(REQUIREMENT):
When the word "image" shows up in a line of the data below, copy that whole line.

━━━━━━

DFT results

Within optB88-vdW//rev-vdW-DF2, the surface reaction MoO2Cl2(ads) + AlH2(ads) → AlH2Cl(ads) + MoO2Cl(ads) on Mo(110) (remark: the same calculation in rev-vdW-DF2 missed its lab check; close to its periodic image, so may depend on the cell's size; only an estimate, as no saddle converged) is found to have an activation energy Ea (reference: reactants adsorbed separately) of 0.52 eV.
the reaction Rh(CH2CHCHCH2)(Cp)* + O* → Rh(CH2CHCHCH)(Cp)* + OH* on Rh(111) was studied in rev-vdW-DF2 (remark: this method missed its lab check), where its activation energy Ea (reference: reactants adsorbed separately) equals 1.52 eV.
the reaction CH3C(CH2)CHC(CH3)CH2O* + O* → CH3C(CH)CHC(CH3)CH2O* + OH* on Ru(0001) was studied in r²SCAN+rVV10//rev-vdW-DF2 (remark: the same calculation in rev-vdW-DF2 missed its lab check), where its activation energy Ea (reference: reactants adsorbed separately) equals 1.55 eV.
the CH2CHCO* + O* → CHCHCO* + OH* step on the (0001) surface of Co was studied in RPBE//rev-vdW-DF2, where its activation energy Ea (reference: reactants adsorbed separately) equals 1.09 eV.
Within RPBE//rev-vdW-DF2, the IrF6* + H* → IrF5* + HF* step on the (211) surface of Ir (remark: only an estimate, as no saddle converged) is found to have an activation energy Ea (reference: reactants adsorbed separately) of 1.34 eV.
the N(CH3)2* + O* → CH3NCH2* + OH* step on the (110) surface of W was studied in optB88-vdW//rev-vdW-DF2 (remark: the same calculation in rev-vdW-DF2 missed its lab check), where its activation energy Ea (reference: reactants adsorbed separately) equals 1.40 eV.
Within r²SCAN+rVV10//rev-vdW-DF2, the reaction Ta(CH3O)* + H* → Ta* + CH3OH* on N-terminated ε-TaN(10-11) (remark: the same calculation in rev-vdW-DF2 missed its lab check; only an estimate, as no saddle converged) is found to have an activation energy Ea (reference: reactants adsorbed separately) of 3.31 eV.
the reaction TiCpCl3* + H* → TiCpCl2* + HCl* on Al-terminated Al3Ti(110) was studied in optB88-vdW//rev-vdW-DF2 (remark: the same calculation in rev-vdW-DF2 missed its lab check; only an estimate, as no saddle converged), where its activation energy Ea (reference: reactants adsorbed separately) equals 0.92 eV.
the CH2CHCH2* + O* → CH2CHCH* + OH* step on the (111) surface of Ni was studied in r²SCAN+rVV10//rev-vdW-DF2 (remark: the same calculation in rev-vdW-DF2 missed its lab check), where its activation energy Ea (reference: reactants adsorbed separately) equals 1.14 eV.
Within RPBE//rev-vdW-DF2, the elementary step *Ni(tmeda)Cl2 + *Al(C2H5)3 → *Ni(tmeda)Cl + *Al(C2H5)3Cl on NiAl(110) (Al/Ni-terminated) (tmeda: tetramethylethylenediamine) (remark: only an estimate, as no saddle converged; further bonds break past the saddle) is found to have an activation energy Ea (reference: reactants adsorbed separately) of 0.57 eV.
Within RPBE//rev-vdW-DF2, NiCl2* + Si* → NiCl* + SiCl* on δ-Ni2Si(100) (Ni termination, b < a < c) (remark: the surface itself rearranges; the saddle is only one stage's, and another may be higher; DFT didn't follow the whole path) is found to have an activation energy Ea (reference: reactants adsorbed separately) of 0.32 eV.
Within RPBE//rev-vdW-DF2, the reaction NH* + O* → OH* + N* on Si-terminated TaSi2(10-12) (remark: the surface itself rearranges) is found to have an activation energy Ea (reference: reactants adsorbed separately) of 1.19 eV.
Within RPBE//rev-vdW-DF2, the step in which surface-bound Al(CH3CH(CH2)CH3)3 and TiI4 react to leave Al(CH3CH(CH2)CH3)3I and TiI3 bound to the aluminum-terminated (110) face of gamma-TiAl (remark: may include the slab's own magnetism; an adsorbed state has a lower form, perhaps behind a barrier; the program warned about an electronic state; close to its periodic image, so may depend on the cell's size; a lower minimum lies just before the saddle; only an estimate, as no saddle converged; the top lies below the separated reactants or products) is found to have an activation energy Ea (reference: reactants adsorbed separately) of -0.14 eV.
the reaction TiCp2* + H* → Ti(Cp)* + CpH* on N/Ti-terminated TiN(100) was studied in RPBE//rev-vdW-DF2 (remark: the saddle is only one stage's, and another may be higher; DFT didn't follow the whole path), where its activation energy Ea (reference: reactants adsorbed separately) equals 1.17 eV.
Within RPBE//rev-vdW-DF2, the reaction TaI5* + AlI2* → TaI4* + AlI3* on Al-terminated Al3Ta(110) is found to have an activation energy Ea (reference: reactants adsorbed separately) of 0.25 eV.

━━━━━━

(SOLUTION):
Within optB88-vdW//rev-vdW-DF2, the surface reaction MoO2Cl2(ads) + AlH2(ads) → AlH2Cl(ads) + MoO2Cl(ads) on Mo(110) (remark: the same calculation in rev-vdW-DF2 missed its lab check; close to its periodic image, so may depend on the cell's size; only an estimate, as no saddle converged) is found to have an activation energy Ea (reference: reactants adsorbed separately) of 0.52 eV.
Within RPBE//rev-vdW-DF2, the step in which surface-bound Al(CH3CH(CH2)CH3)3 and TiI4 react to leave Al(CH3CH(CH2)CH3)3I and TiI3 bound to the aluminum-terminated (110) face of gamma-TiAl (remark: may include the slab's own magnetism; an adsorbed state has a lower form, perhaps behind a barrier; the program warned about an electronic state; close to its periodic image, so may depend on the cell's size; a lower minimum lies just before the saddle; only an estimate, as no saddle converged; the top lies below the separated reactants or products) is found to have an activation energy Ea (reference: reactants adsorbed separately) of -0.14 eV.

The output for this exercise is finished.